## Task directions
Below is some data. Retype exactly the lines starting at the one with "remark: a learned potential made the glass" and ending at the one with "AIM charge q(N) of that atom: -1.60 e".

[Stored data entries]
= Beginning of Section =

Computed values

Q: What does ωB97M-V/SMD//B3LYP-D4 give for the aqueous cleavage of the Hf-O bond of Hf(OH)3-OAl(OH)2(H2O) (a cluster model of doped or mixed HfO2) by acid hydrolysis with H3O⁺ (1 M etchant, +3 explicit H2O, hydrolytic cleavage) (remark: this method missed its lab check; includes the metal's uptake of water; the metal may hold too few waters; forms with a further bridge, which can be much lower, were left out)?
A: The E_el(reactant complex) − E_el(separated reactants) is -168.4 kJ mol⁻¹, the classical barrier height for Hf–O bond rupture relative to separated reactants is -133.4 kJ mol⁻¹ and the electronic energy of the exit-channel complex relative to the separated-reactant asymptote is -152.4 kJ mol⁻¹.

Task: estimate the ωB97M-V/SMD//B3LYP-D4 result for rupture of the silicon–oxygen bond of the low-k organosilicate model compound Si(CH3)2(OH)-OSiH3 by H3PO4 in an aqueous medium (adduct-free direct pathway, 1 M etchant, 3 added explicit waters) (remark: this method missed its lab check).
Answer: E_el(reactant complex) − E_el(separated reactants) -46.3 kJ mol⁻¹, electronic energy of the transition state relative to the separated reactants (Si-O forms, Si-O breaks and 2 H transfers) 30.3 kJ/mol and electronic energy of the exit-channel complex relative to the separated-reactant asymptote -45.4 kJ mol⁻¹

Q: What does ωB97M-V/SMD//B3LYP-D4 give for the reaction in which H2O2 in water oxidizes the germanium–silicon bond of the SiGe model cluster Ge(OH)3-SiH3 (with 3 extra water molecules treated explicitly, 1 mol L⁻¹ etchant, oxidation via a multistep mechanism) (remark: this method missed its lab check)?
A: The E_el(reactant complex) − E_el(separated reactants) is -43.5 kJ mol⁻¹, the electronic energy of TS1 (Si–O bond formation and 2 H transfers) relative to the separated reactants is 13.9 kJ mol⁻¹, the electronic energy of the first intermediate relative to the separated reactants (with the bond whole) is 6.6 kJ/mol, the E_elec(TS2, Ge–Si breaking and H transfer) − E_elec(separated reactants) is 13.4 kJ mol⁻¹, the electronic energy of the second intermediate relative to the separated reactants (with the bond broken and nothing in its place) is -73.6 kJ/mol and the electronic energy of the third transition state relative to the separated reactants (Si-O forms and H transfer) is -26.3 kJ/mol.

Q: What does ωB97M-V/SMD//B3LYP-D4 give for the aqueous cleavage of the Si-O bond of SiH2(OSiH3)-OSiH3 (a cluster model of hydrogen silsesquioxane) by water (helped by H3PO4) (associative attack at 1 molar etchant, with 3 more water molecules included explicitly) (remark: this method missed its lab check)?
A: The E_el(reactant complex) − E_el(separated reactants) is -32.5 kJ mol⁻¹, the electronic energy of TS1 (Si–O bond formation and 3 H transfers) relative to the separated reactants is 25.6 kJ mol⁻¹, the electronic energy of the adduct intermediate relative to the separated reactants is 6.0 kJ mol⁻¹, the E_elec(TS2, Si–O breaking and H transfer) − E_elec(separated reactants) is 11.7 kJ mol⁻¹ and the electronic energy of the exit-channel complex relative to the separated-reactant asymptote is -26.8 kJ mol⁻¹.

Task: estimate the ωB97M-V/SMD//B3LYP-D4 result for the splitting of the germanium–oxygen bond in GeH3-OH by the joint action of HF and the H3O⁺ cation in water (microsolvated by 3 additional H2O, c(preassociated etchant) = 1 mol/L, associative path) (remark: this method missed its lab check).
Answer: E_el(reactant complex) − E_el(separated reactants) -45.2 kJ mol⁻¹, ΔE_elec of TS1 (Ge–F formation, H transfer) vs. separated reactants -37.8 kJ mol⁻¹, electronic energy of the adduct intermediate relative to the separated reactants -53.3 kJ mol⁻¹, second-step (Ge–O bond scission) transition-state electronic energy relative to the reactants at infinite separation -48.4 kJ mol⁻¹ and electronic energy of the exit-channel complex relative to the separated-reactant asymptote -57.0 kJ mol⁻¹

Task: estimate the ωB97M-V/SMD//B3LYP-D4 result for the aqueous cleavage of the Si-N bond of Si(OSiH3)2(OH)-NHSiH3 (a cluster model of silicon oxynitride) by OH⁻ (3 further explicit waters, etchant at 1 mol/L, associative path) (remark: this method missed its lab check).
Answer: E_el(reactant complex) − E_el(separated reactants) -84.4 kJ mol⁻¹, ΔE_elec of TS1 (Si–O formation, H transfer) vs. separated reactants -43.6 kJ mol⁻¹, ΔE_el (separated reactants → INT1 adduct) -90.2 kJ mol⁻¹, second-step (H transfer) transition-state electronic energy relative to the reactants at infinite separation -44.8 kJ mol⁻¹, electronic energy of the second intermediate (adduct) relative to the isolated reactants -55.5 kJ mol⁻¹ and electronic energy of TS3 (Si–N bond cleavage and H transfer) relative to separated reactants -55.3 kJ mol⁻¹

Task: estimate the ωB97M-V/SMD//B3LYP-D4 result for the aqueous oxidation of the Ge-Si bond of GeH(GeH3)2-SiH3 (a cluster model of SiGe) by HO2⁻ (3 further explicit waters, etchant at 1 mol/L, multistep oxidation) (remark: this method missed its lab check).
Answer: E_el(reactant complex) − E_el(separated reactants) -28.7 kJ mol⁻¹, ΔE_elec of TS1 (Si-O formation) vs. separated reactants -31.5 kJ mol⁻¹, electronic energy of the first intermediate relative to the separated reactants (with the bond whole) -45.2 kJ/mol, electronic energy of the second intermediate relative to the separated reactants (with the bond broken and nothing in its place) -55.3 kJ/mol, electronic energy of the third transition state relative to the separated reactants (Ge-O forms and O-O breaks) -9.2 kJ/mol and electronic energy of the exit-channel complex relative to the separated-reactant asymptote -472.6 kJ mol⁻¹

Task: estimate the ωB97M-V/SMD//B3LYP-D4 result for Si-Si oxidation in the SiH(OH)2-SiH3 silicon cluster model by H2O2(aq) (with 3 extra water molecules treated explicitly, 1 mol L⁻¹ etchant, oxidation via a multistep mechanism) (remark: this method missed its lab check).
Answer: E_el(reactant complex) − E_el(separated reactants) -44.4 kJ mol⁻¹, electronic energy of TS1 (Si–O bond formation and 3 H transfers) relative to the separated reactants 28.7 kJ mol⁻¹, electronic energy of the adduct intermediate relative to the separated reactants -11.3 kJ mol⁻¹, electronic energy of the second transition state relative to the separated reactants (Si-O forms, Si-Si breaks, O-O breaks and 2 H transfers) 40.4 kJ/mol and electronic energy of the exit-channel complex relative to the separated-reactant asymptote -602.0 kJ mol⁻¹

= End of Section =
= Beginning of Section =

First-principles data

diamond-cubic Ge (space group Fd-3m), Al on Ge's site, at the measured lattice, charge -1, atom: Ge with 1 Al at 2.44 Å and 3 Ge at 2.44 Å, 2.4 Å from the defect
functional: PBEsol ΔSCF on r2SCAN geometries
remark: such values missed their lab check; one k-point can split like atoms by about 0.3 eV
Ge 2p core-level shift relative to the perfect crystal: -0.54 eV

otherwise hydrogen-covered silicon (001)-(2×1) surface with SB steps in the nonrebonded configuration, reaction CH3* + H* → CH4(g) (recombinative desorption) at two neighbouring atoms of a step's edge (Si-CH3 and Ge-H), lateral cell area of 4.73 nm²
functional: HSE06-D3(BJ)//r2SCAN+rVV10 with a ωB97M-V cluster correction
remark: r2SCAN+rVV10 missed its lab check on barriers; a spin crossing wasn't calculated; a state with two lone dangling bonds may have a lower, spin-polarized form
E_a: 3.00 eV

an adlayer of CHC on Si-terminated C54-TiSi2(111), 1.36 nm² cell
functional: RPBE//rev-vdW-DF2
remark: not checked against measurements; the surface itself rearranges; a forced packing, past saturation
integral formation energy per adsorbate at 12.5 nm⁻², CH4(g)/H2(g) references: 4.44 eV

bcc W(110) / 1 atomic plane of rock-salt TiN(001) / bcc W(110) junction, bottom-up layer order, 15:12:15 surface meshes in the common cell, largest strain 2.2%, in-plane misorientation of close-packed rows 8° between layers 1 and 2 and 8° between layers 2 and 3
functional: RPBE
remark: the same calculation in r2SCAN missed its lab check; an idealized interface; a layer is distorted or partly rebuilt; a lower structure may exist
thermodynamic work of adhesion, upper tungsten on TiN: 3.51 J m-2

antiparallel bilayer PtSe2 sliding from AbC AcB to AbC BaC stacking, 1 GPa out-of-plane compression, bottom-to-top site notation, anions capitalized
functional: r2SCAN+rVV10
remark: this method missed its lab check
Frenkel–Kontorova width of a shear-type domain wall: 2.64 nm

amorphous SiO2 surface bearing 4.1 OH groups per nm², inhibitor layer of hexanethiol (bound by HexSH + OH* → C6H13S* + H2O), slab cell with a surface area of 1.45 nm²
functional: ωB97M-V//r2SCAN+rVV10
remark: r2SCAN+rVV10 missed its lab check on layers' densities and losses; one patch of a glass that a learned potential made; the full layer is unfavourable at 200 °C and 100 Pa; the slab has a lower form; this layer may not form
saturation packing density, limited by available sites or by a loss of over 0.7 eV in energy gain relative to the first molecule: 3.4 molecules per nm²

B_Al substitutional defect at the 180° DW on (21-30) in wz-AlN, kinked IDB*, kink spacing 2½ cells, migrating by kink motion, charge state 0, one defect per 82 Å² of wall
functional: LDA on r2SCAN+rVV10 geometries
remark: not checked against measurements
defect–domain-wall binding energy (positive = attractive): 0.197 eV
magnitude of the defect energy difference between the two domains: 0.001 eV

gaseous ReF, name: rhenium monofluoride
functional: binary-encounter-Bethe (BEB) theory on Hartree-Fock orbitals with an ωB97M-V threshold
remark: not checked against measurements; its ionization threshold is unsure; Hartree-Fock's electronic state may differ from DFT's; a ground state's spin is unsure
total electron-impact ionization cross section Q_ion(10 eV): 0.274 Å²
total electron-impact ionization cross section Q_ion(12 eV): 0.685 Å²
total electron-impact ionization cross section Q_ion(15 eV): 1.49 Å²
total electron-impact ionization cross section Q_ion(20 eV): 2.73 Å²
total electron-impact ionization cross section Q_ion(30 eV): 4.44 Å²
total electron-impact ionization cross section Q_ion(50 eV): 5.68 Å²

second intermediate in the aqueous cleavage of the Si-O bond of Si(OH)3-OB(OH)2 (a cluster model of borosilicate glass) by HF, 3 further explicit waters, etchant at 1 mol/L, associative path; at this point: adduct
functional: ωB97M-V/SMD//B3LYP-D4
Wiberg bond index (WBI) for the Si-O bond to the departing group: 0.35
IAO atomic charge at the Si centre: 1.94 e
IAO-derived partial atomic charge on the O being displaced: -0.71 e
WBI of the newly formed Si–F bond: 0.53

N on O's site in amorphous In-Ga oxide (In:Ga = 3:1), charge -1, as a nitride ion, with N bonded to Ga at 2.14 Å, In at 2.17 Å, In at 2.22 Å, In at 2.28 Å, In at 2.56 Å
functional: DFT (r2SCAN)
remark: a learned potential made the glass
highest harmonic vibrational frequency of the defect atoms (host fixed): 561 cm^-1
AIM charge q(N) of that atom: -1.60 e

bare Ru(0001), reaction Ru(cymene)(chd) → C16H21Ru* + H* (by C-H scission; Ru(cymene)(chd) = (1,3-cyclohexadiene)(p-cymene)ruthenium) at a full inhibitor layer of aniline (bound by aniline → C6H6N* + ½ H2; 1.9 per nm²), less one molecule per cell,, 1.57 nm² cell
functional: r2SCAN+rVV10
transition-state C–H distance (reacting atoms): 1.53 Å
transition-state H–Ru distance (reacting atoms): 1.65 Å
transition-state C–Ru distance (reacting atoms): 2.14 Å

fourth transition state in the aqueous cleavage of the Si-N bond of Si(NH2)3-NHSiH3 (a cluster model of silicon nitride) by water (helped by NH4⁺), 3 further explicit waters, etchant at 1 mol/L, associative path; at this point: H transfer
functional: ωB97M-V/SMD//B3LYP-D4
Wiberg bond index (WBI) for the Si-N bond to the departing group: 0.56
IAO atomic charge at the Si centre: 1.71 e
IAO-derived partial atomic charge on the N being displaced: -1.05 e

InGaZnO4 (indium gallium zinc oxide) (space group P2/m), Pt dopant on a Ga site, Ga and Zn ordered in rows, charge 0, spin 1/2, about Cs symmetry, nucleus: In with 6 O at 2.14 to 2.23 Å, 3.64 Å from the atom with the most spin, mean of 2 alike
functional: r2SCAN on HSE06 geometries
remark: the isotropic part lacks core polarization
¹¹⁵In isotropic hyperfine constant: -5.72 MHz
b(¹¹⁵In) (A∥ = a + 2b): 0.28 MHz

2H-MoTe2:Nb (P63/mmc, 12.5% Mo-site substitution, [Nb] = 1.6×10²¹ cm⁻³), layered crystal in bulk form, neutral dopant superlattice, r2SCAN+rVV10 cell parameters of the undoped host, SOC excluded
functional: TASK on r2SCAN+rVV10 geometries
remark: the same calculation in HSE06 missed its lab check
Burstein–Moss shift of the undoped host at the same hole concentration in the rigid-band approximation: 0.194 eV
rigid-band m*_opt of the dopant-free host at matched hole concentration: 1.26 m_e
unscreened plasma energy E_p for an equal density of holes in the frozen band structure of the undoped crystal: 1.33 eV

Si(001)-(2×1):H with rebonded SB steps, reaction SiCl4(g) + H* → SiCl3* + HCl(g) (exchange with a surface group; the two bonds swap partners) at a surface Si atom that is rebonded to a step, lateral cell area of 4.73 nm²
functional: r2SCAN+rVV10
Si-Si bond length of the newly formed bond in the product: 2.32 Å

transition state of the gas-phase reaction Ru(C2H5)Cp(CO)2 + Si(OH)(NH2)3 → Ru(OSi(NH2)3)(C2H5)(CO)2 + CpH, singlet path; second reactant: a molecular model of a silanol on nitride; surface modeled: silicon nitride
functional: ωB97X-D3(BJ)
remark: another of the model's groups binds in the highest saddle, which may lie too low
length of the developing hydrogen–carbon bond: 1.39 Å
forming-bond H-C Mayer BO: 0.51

= End of Section =

## Expected output
remark: a learned potential made the glass
highest harmonic vibrational frequency of the defect atoms (host fixed): 561 cm^-1
AIM charge q(N) of that atom: -1.60 e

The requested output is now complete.